Work to complete: Every line containing the word "cluster" is to be copied from the data below.

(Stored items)

== Segment start ==

Computed values

- nucleophilic cleavage by F⁻ of the Si–N bond in the Si(NH2)3-NHSiH3 cluster model of Si3N4 in aqueous media, 3 further explicit waters, etchant at 1 mol/L, associative path: ωB97M-V/SMD//B3LYP-D4 (remark: this method missed its lab check) electronic energy ΔE of the product complex referenced to the free reactants -56.9 kJ/mol
- MgF2 (110), top Mg atom (originally bonded to 5 F) carrying 2 CH3 (the surface has 2 F fewer), 1.58 nm² cell: r2SCAN+rVV10 QTAIM charge of the Mg atom 1.77 e, sum of the Bader charges of the ligands -1.62 e, Δz(Mg), outward positive 0.19 Å, minimum Mg-surface bond length 1.99 Å, remaining surface coordination of the Mg atom, ligands excluded 4
- dissociative electron capture by gaseous SiCl2(OSiH3) to give SiCl(OSiH3) + Cl⁻: PBE0-D3(BJ)//ωB97X-D3(BJ) (remark: not checked against measurements) thermodynamic threshold energy at 0 K -0.59 eV
- second transition state in the aqueous cleavage of the Si-O bond of Si(CH2NH2)(OH)2-OSiH3 (a cluster model of a low-k film or a silane's monolayer) by HF with H3O⁺, 3 further explicit waters, etchant at 1 mol/L, its parts already together, associative path; at this point: H transfer: ωB97M-V/SMD//B3LYP-D4 WBI of the Si–O bond to the leaving group 0.42, q_IAO(central Si) 1.83 e, IAO-derived partial atomic charge on the O being displaced -0.93 e
- one Li interstitial in organosilicate glass (SiCOH) with one CH3 per Si, charge +1, mean over cells: r2SCAN meta-GGA (remark: the glass is a bond-switching model) Q_Bader(Li) at the initial minimum of the migration path 0.92 e, total magnetisation at the starting point of the migration path 0 μ_B, distance from Li to its nearest atom at the start of migration 1.98 Å, host strain energy at the start of the migration path 0.62 eV
- zinc-blende InAs in F-43m, no. 216, Te_As center, charge +1: GGA-PBEsol distance between Te and its 4 nearest In neighbours 2.88 Å
- the gas-phase reaction CoCp(CO)2 + C6H5OH → Co(OC6H5)(CO)2 + CpH, second reactant: a molecular model of a phenolic hydroxyl; surface modeled: an oxidised carbon mask, or a resist: ωB97X-D3(BJ) (remark: a ground state's spin is unsure) length of the newly formed Co–O bond in the first product 1.84 Å, Mayer bond order of the new Co-O bond in the first product 0.71, Hirshfeld atomic charge of cobalt in product 1 0.23 e
- CuAu-I ordered InGaAs2 in P-4m2, C on As's site, In and Ga in alternate (001) planes (the real alloy is mostly random), charge -1: r2SCAN meta-GGA mean Bader charge on 2 Ga atoms at 2.0 Å from the defect centre 0.83 e, mean Bader charge on 2 In atoms at 2.3 Å from the defect centre 0.82 e, mean Bader charge on 4 As atoms at 3.9 Å from the defect centre -0.70 e, mean Bader charge on 2 As atoms at 4.0 Å from the defect centre -0.71 e, mean Bader charge on 2 As atoms at 4.1 Å from the defect centre -0.70 e, mean Bader charge on 3 As atoms at 4.3 Å from the defect centre -0.71 e
- interstitial nitrogen in a monoclinic HfO2(001) stack between Ti3AlC(001) electrodes, in the electrode's outer plane at interface 1, 7.5×10¹³ per cm²: HSE06 hybrid DFT (remark: one site in one model; run without spin) nitrogen Bader charge -2.22 e
- reaction Ti(N(CH3)2)2* → Ti(CH3NCH2)(N(CH3)2)* + H* on Si-terminated C54-TiSi2(111): RPBE//rev-vdW-DF2 (remark: the barrier may be too low, as DFT didn't follow the whole path) intrinsic activation energy of the surface step, from the adsorbed reactant 1.05 eV
- wurtzite AlN alloyed with B at 20.8% of the cation sites, stress-free, one quasi-random Al38B10N48 cell, lowest unconstrained path found for polarization reversal in 48 formula units: GGA-PBEsol (remark: not checked against measurements) barrier height for polarization switching 86.1 meV per formula unit
- the reaction Si(CH3)3(N(C(CH3)(NCH3))(CH3))* → Me-amd* + Si(CH3)3* on Ru(0001), Me-amd: N,N'-dimethylacetamidinate: harmonic transition-state theory on r2SCAN+rVV10//rev-vdW-DF2 (remark: the same calculation in rev-vdW-DF2 missed its lab check on barriers) log10 of the forward rate constant in s⁻¹ at 200 °C 5.2, log10 of the forward rate constant in s⁻¹ at 300 °C 6.5, log10 of the forward rate constant in s⁻¹ at 400 °C 7.4, log10 of the site-normalized backward rate constant in s⁻¹ at unit coverages, 300 °C -4.5, log10 of the reactive sticking probability at 300 °C 0.0
- surface reaction SiH2N(C(CH3)(NCH3))(CH3)(ads) → SiHN(C(CH3)(NCH3))(CH3)(ads) + H(ads) on CoSi2(111) with Si termination: harmonic transition-state theory on optB88-vdW//rev-vdW-DF2 (remark: the same calculation in rev-vdW-DF2 missed its lab check on barriers) log10 of the forward rate constant in s⁻¹ at 200 °C 4.9, log10 of the forward rate constant in s⁻¹ at 300 °C 6.2, log10 of the forward rate constant in s⁻¹ at 400 °C 7.1, log10 of the site-normalized backward rate constant in s⁻¹ at unit coverages, 300 °C 6.3
- a-SiO2 with OH coverage of 4.1 nm⁻², surface O atom (bonded to H and Si, and to Ga of the adsorbate; donating an H bond to O; 0.1 Å below the adsorbate-free surface's top heavy atom) beside intact adsorbed GaCl3, coverage 0.69 per nm²: HSE06 ΔSCF on r2SCAN+rVV10 geometries (remark: its lab check passed, but had no case like this; one small patch, and a learned potential made the glass; the surface is metastable, as it has a lower form) O 1s core-level binding energy (CLBE, from the surface's pre-adsorption vacuum level, aligned to one measured peak) 539.02 eV, O 1s chemical shift referenced to the substrate's own O 1s line 0.85 eV
- gaseous TaCl2(OEt), name: dichloro(ethoxo)tantalum: ωB97M-V//ωB97X-D3(BJ) (remark: not checked against measurements) E(neutral) − E(anion) at the anion's equilibrium geometry 1.13 eV
- wurtzite AlN co-doped with Mg (25% of cation sites) and Ta (12.5% of cation sites), stress-free, one quasi-random Al30Mg12Ta6N48 cell: DFT-LDA ε_11^S (static, ⊥ c) 9.27, static dielectric constant parallel to c at constant strain, ε_∥^S 11.97
- polar o-Hf0.5Zr0.5O2 with 6.25% of the cations replaced by Sc and 1.56% of the O sites left vacant as compensation, (111) film at 0% biaxial strain, one quasi-random Hf15Zr15Sc2O63 cell: r2SCAN+rVV10 volume per cation 33.51 Å3, average polar distortion amplitude per anion, measured from the fluorite positions 0.271 Å, half the trace of the in-plane stress tensor (tensile positive) 0.1 GPa
- Si-I, Cl_Si center, charge +2, spin 1/2, about C2v symmetry, nucleus: Si with 4 Si at 2.35 to 2.36 Å, 5.68 Å from the atom with the most spin, mean of 2 alike: HSE06 hybrid DFT (remark: the isotropic part lacks core polarization) ²⁹Si principal hyperfine coupling constant (smallest in magnitude) -11.1 MHz, intermediate-magnitude principal value of the ²⁹Si hyperfine tensor -11.7 MHz, ²⁹Si principal hyperfine coupling constant of largest magnitude -13.2 MHz
- amorphous In-Ga-O with In:Ga = 3:1, O atom (bonded to 2 In and 1 Ga at 2.03 to 2.08 Å), defect-free, quenched sample 4: HSE06 on r2SCAN geometries (remark: such values missed their lab check; a learned potential made the glass) ¹⁷O quadrupolar coupling constant C_Q 5.40 MHz
- reaction FeCl(CO)⁺(g) → FeCl(g) + CO⁺(g): ωB97M-V//ωB97X-D3(BJ) (remark: not checked against measurements; a ground state's spin is unsure) D(0 K) 7.75 eV
- Fe on W's site in free-standing monolayer 2H-WS2: dielectric-dependent range-separated hybrid r2SCAN (remark: such values missed their lab check) charge-state transition level (+/0) referenced to the VBM 0.56 eV, charge-state transition level (+/0) under the CBM 2.37 eV, Fermi-level position of the +1/0 charge-state transition, with the vacuum level as zero -5.88 eV, charge-state transition level (0/-) referenced to the VBM 1.78 eV, charge-state transition level (0/-) under the CBM 1.15 eV, Fermi-level position of the 0/-1 charge-state transition, with the vacuum level as zero -4.65 eV
- amorphous Ta2O5 with 4.7×10¹⁴ OH/cm², reaction EtOH → OEt* + H* (by O-H scission; EtOH = ethanol), 1.27 nm² cell: r2SCAN+rVV10 (remark: one patch of a glass that a learned potential made; the slab has a lower form) H–O bond length of the newly formed bond in the product 0.96 Å, O–Ta bond length of the newly formed bond in the product 1.90 Å
- electron-impact ion-pair formation from gas-phase HfF3(NH3) giving HfF2(NH3)⁺ and F⁻: r2SCAN-D4//ωB97X-D3(BJ) (remark: not checked against measurements) thermodynamic threshold energy at 0 K 9.40 eV
- clean (110) surface of molybdenum, reaction OctPO3H2 → C8H18O3P* + H* (by C-H scission; OctPO3H2 = octylphosphonic acid), 1.54 nm² cell: RPBE//r2SCAN+rVV10 (remark: r2SCAN+rVV10 missed its lab check on barriers; crowded by its periodic images) barrier height measured from the adsorbed state 1.04 eV
- BaCu2As2 in I4/mmm, no. 139, r2SCAN structure: LAK v_F (Fermi-surface average) 5.72 ×10⁵ m/s
- reaction Ta((CH3)3CN)(N(CH3)2)(NH)* → Ta((CH3)3CN)(N(CH3)2)N* + H* on N-terminated ε-TaN(10-11): RPBE//rev-vdW-DF2 intrinsic activation energy of the surface step, from the adsorbed reactant 1.37 eV
- decomposition of chemisorbed or physisorbed CoCl2 to surface-bound CoCl and Cl on Al/Co-terminated CoAl(110): optB88-vdW//rev-vdW-DF2 (remark: the same calculation in rev-vdW-DF2 missed its lab check; it probably has a faster way to split; no saddle was found on the path) activation energy along the proposed path, from the adsorbed reactant 0.02 eV, peak energy of the proposed reaction pathway with respect to the gaseous reactant -2.92 eV
- barium-doped o-HfO2 (Pbcn), dopant content 3.12% of cation sites, compensating oxygen-vacancy content 1.56% of oxygen sites, clamped to the polar phase's (001) plane at 0% biaxial strain, in its own lowest orientation, one quasi-random Hf31BaO63 cell: HSE06 on r2SCAN+rVV10 geometries (remark: not checked against measurements) calculated band-gap energy (counting any defect levels) 5.60 eV
- In-Ga-Zn oxide (amorphous, 5:1:6 metal atomic ratio), O vacancy (charge +1): LAK on r2SCAN geometries (remark: not checked against measurements; a learned potential made the glass; such forms are almost never the stable ones; most sites may ionize in a larger cell) standard deviation σ of the entire electron paramagnetic resonance spectrum due to indium, gallium and hydrogen hyperfine splittings, mean of 19 sites 184.3 mT, SD of the complete ESR hyperfine pattern from In, Ga and H (minimum of 19 sites) 13.0 mT, largest overall EPR linewidth (standard deviation) from In, Ga and H hyperfine interactions across 19 sites 487.6 mT, 1σ spread over 19 sites in the rms width of the full EPR spectrum due to In, Ga and H hyperfine splittings 144.7 mT
- the reaction Ru(Me-amd)2(CO)2* + H* → Ru(Me-amd)(CO)2* + HMe-amd* on Al-terminated RuAl(100), HMe-amd: N,N'-dimethylacetamidine, Me-amd: N,N'-dimethylacetamidinate: rev-vdW-DF2 (remark: this method puts whole depositions too far uphill) energy of reaction with all species adsorbed separately -2.97 eV
- In3Te4 in R-3m, no. 166, r2SCAN structure: LAK (remark: without dispersion, so weakly bound layers or chains may lie too far apart) ρ₀λ product along a (constant mean free path approximation) 30.9 ×10⁻¹⁶ Ω m², ρ₀λ product along c (constant mean free path approximation) 221 ×10⁻¹⁶ Ω m², product of bulk resistivity and electron mean free path ρ_0λ (constant λ, conductivity averaged over directions) 43.4 ×10⁻¹⁶ Ω m²
- decomposition of chemisorbed or physisorbed AlH(CH3)2Br to surface-bound Al(CH3)2Br and H on Al/Sc-terminated Al3Sc(111): harmonic transition-state theory on rev-vdW-DF2 (remark: this method missed its lab check on barriers; only an estimate, as no saddle converged) log10 of the forward rate constant in s⁻¹ at 200 °C 13.0, log10 of the forward rate constant in s⁻¹ at 300 °C 13.0, log10 of the forward rate constant in s⁻¹ at 400 °C 12.9, log10 of the site-normalized backward rate constant in s⁻¹ at unit coverages, 300 °C 11.0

== Segment end ==

Solution to the exercise:
- nucleophilic cleavage by F⁻ of the Si–N bond in the Si(NH2)3-NHSiH3 cluster model of Si3N4 in aqueous media, 3 further explicit waters, etchant at 1 mol/L, associative path: ωB97M-V/SMD//B3LYP-D4 (remark: this method missed its lab check) electronic energy ΔE of the product complex referenced to the free reactants -56.9 kJ/mol
- second transition state in the aqueous cleavage of the Si-O bond of Si(CH2NH2)(OH)2-OSiH3 (a cluster model of a low-k film or a silane's monolayer) by HF with H3O⁺, 3 further explicit waters, etchant at 1 mol/L, its parts already together, associative path; at this point: H transfer: ωB97M-V/SMD//B3LYP-D4 WBI of the Si–O bond to the leaving group 0.42, q_IAO(central Si) 1.83 e, IAO-derived partial atomic charge on the O being displaced -0.93 e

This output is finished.